▸ **Aim of the exercise**: Transcribe the lines from the start of the data below through the line with "glassy Ge-Te-Se-Si (22", word for word and nothing more.

(Beginning of Dataset extract)

formula; symmetry; method; result
Ru2GeSi; Pmma; ML-r²SCAN; interband ε2 (2 eV) 12.9
Cs3Ca2SnBr9; P63/mmc; ML-r²SCAN and r²SCAN+rVV10; reflectance below the gap 0.081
The (111) surface plane of Cu2 K1 O2 (Pnma, #62) was studied in ML-r²SCAN+rVV10, where its ionization potential (IP) equals 3.60 eV.
La4P2TeSe (P2/m) was studied in ML-r²SCAN+rVV10, where its bare plasma frequency ω_pl equals 3.52 eV.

Properties predicted by machine learning for materials that may not exist:

formula & theory & remark & result \\
\hline
amorphous Ti67Si33 oxide & ML-r²SCAN & a learned potential made the glass & estimated gap with tail states 3.0 eV \\
glassy Ge-Te-Se-Si (22 at.% Te, 20 at.% Se and 8 at.% Si, balance Ge) & ML-r²SCAN+D3 & a learned potential made the glass & estimated gap without tail states 1.2 eV \\
glassy Se-Ga-As (25 at.% Ga and 20 at.% As, balance Se) & ML-r²SCAN+D3 & a learned potential made the glass & estimated gap without tail states 1.8 eV \\
glassy Se-As (28 at.% As, balance Se) & ML-r²SCAN+D3 & a learned potential made the glass & estimated gap without tail states 1.6 eV \\
amorphous Si56Sc44 oxynitride with 36% N & ML-HSE06 & a learned potential made the glass & estimated gap with tail states 4.2 eV \\
amorphous Ta53Al38Ti9 oxide & ML-HSE06 & a learned potential made the glass & estimated gap with tail states 4.6 eV \\
glassy Te-Ge-As (24 at.% Ge and 21 at.% As, balance Te) & ML-r²SCAN+D3 & a learned potential made the glass & estimated gap without tail states 1.0 eV \\
glassy GeSiTe$_{2}$ & ML-r²SCAN+D3 & a learned potential made the glass & estimated gap without tail states 1.2 eV \\
glassy aluminum tantalum oxide (Al$_{0.71}$Ta$_{0.29}$O$_{1.79}$) & ML-HSE06 & a learned potential made the glass & estimated gap with tail states 5.0 eV \\
glassy (Al$_{0.37}$La$_{0.28}$Y$_{0.23}$Sc$_{0.12}$)$_{2}$O$_{3}$ & ML-HSE06 & a learned potential made the glass & estimated gap with tail states 5.2 eV \\
amorphous Si15Te72Se13 & ML-HSE06 & a learned potential made the glass & estimated gap without tail states 1.5 eV \\
amorphous Si75Mg25 oxynitride with 21% N & ML-r²SCAN & a learned potential made the glass & estimated gap with tail states 3.6 eV \\
amorphous Sb31Ge8S61 & ML-r²SCAN+D3 & a learned potential made the glass & estimated gap without tail states 2.0 eV \\
glassy Si-Al-La-O (cation ratio Si:Al:La = 79:12:9) & ML-r²SCAN & a learned potential made the glass & estimated gap with tail states 4.5 eV \\
glassy scandium titanium silicon oxide (Sc$_{0.75}$Ti$_{0.15}$Si$_{0.1}$O$_{1.625}$) & ML-HSE06 & a learned potential made the glass & estimated gap with tail states 4.6 eV \\
glassy silicon scandium lanthanum oxide (Si$_{0.64}$Sc$_{0.29}$La$_{0.07}$O$_{1.82}$) & ML-HSE06 & a learned potential made the glass & estimated gap with tail states 5.7 eV \\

(End of Dataset extract)

▸ **Answer below**:
formula; symmetry; method; result
Ru2GeSi; Pmma; ML-r²SCAN; interband ε2 (2 eV) 12.9
Cs3Ca2SnBr9; P63/mmc; ML-r²SCAN and r²SCAN+rVV10; reflectance below the gap 0.081
The (111) surface plane of Cu2 K1 O2 (Pnma, #62) was studied in ML-r²SCAN+rVV10, where its ionization potential (IP) equals 3.60 eV.
La4P2TeSe (P2/m) was studied in ML-r²SCAN+rVV10, where its bare plasma frequency ω_pl equals 3.52 eV.

Properties predicted by machine learning for materials that may not exist:

formula & theory & remark & result \\
\hline
amorphous Ti67Si33 oxide & ML-r²SCAN & a learned potential made the glass & estimated gap with tail states 3.0 eV \\
glassy Ge-Te-Se-Si (22 at.% Te, 20 at.% Se and 8 at.% Si, balance Ge) & ML-r²SCAN+D3 & a learned potential made the glass & estimated gap without tail states 1.2 eV \\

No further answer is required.